- [Problem to work on]
Give the listing again exactly as written.

- [Collected data]
=== Section Start ===

First-principles data

* Sc2RuCu in P4/mmm: r²SCAN spin polarisation of the current, negative for the minority spin 0.00 %, lowest plasma frequency of any direction 4.58 eV, highest plasma frequency of any direction 6.15 eV, resistivity times mean free path 10.2 10⁻¹⁶ Ω m², resistivity times mean free path, along the best axis 8.2 10⁻¹⁶ Ω m², resistivity times mean free path, along the worst axis 11.6 10⁻¹⁶ Ω m²
* MnCo3Ge2 in P-3m1, (10-12) surface plane: r²SCAN work function 4.64 eV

=== Section End ===

- [Your response]
First-principles data

* Sc2RuCu in P4/mmm: r²SCAN spin polarisation of the current, negative for the minority spin 0.00 %, lowest plasma frequency of any direction 4.58 eV, highest plasma frequency of any direction 6.15 eV, resistivity times mean free path 10.2 10⁻¹⁶ Ω m², resistivity times mean free path, along the best axis 8.2 10⁻¹⁶ Ω m², resistivity times mean free path, along the worst axis 11.6 10⁻¹⁶ Ω m²
* MnCo3Ge2 in P-3m1, (10-12) surface plane: r²SCAN work function 4.64 eV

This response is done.